● What you should do
Only the lines holding "AlSb" are wanted here; copy each from the listing.

● Given records
[Start of section]

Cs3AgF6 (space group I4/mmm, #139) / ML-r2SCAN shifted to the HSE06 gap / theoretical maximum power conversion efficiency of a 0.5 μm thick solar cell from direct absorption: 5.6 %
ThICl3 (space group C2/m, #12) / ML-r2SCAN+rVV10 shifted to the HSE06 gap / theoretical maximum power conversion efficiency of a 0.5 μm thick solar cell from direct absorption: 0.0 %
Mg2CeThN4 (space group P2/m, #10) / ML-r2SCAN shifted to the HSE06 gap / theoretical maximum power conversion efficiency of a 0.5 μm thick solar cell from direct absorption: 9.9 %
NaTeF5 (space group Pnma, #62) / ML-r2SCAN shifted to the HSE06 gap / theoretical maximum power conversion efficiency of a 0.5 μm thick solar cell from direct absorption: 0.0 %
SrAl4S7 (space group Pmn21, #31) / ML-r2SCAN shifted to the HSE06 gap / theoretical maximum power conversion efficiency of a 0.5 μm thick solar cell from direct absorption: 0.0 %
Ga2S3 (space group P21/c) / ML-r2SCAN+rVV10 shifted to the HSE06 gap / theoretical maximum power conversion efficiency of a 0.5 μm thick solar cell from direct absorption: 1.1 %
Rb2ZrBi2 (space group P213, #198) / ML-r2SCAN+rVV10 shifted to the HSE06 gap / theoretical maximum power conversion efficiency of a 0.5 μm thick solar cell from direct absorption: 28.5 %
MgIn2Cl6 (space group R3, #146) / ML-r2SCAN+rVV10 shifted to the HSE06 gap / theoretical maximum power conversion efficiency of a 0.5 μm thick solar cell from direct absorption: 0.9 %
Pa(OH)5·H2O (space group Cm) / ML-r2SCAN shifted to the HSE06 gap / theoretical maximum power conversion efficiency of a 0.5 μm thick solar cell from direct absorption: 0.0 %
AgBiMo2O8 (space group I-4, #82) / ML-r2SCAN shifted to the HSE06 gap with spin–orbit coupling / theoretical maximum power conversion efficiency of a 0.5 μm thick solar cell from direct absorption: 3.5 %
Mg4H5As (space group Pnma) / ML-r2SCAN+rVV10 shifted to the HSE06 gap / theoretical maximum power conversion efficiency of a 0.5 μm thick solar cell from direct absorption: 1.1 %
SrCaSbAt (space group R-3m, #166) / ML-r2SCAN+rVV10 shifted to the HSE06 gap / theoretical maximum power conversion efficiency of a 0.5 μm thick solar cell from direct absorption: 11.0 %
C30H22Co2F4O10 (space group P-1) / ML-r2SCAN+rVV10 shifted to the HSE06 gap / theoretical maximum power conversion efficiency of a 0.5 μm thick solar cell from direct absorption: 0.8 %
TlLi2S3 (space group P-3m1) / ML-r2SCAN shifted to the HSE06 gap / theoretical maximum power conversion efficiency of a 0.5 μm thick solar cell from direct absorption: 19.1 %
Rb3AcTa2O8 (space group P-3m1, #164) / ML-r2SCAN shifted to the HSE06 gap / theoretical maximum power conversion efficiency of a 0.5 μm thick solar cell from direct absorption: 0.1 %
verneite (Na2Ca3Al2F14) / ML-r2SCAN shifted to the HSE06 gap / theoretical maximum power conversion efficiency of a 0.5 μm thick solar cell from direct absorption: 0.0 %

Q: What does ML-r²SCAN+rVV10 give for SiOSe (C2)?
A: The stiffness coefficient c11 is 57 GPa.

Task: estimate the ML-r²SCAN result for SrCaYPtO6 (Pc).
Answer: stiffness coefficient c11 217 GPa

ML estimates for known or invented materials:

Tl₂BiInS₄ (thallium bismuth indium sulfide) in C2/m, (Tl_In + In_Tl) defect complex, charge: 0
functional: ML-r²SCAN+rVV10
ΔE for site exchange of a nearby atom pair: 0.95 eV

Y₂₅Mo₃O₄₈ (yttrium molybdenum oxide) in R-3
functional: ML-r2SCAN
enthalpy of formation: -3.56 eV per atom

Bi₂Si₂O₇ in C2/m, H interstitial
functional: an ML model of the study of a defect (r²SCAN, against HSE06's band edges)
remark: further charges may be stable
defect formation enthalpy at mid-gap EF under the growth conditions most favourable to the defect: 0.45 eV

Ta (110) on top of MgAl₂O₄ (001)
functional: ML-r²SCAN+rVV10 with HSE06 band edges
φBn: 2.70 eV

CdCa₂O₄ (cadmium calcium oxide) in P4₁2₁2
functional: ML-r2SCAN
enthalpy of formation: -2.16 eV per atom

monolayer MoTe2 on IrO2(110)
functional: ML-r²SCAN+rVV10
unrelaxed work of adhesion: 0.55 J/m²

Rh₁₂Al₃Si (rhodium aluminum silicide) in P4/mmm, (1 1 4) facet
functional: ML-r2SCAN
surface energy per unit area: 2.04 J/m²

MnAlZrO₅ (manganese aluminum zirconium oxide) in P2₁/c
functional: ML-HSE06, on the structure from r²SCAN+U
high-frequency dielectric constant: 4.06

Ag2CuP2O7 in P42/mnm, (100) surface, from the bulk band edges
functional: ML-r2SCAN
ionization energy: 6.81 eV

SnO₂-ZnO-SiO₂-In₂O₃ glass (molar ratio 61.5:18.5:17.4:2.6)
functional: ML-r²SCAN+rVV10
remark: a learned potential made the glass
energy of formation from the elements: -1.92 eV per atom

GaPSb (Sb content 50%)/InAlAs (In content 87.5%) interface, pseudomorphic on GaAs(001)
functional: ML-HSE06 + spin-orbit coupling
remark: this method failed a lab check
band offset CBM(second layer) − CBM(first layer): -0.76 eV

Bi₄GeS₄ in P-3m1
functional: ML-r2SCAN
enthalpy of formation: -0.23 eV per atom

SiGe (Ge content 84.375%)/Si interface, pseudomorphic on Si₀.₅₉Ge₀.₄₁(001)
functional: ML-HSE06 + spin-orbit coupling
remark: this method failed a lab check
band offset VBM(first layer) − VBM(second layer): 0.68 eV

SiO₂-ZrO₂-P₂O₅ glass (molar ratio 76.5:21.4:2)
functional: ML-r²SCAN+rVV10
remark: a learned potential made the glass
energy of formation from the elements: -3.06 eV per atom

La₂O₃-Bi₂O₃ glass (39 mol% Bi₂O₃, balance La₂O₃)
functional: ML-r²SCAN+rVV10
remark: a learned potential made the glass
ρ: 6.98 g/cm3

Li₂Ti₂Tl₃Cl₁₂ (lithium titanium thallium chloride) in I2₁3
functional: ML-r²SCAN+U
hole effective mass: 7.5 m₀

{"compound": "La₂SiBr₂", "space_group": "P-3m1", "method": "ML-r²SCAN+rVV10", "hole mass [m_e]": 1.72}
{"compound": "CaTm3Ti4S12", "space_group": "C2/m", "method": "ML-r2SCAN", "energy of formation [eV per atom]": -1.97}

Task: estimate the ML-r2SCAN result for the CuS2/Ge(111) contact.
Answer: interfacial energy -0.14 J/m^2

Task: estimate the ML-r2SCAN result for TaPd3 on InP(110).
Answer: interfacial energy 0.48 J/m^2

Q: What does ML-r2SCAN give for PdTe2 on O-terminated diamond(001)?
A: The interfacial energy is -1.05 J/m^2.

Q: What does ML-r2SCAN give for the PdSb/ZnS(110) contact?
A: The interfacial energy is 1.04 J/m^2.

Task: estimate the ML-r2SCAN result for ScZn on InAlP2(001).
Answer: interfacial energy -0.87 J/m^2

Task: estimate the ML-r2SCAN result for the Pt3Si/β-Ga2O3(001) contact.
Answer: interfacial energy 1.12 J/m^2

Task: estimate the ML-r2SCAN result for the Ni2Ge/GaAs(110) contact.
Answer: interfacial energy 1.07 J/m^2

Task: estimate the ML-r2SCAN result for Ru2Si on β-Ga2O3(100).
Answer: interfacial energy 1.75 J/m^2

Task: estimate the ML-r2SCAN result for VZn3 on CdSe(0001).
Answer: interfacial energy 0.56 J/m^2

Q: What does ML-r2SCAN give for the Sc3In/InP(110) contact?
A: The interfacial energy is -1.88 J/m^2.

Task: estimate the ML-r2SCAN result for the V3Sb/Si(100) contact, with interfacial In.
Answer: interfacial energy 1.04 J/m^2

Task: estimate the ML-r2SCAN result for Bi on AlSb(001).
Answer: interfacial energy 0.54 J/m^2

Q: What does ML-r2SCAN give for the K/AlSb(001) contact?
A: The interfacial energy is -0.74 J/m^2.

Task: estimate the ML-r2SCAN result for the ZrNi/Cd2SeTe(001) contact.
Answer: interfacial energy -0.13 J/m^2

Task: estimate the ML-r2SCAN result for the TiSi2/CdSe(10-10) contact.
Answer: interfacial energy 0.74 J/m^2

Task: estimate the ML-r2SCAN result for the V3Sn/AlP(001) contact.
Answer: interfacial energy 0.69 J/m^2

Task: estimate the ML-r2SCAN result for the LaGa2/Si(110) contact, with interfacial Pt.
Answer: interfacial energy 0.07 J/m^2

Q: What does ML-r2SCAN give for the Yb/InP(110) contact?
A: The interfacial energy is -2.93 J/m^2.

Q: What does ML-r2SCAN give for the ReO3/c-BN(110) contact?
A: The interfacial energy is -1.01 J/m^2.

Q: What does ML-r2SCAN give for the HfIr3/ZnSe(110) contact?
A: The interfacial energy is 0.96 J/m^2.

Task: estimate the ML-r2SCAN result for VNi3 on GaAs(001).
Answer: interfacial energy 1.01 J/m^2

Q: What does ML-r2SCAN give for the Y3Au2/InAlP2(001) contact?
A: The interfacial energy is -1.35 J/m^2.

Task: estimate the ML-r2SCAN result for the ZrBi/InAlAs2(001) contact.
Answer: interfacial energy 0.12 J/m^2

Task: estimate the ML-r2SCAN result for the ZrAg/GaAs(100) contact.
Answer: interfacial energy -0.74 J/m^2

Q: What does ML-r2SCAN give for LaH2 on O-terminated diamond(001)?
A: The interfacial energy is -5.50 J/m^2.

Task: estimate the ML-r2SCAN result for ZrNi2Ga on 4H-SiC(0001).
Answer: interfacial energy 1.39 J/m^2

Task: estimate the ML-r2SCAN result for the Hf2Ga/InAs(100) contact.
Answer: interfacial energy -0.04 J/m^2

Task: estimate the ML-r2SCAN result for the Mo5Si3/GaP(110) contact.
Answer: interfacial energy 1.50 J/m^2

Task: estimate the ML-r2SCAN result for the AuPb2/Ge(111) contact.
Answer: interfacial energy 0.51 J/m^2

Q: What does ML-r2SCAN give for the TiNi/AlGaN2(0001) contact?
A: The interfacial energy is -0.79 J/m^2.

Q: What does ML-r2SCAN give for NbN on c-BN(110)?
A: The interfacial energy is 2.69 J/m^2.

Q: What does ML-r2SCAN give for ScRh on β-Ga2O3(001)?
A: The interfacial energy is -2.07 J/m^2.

[End of section]

● Response to the exercise
Task: estimate the ML-r2SCAN result for Bi on AlSb(001).
Q: What does ML-r2SCAN give for the K/AlSb(001) contact?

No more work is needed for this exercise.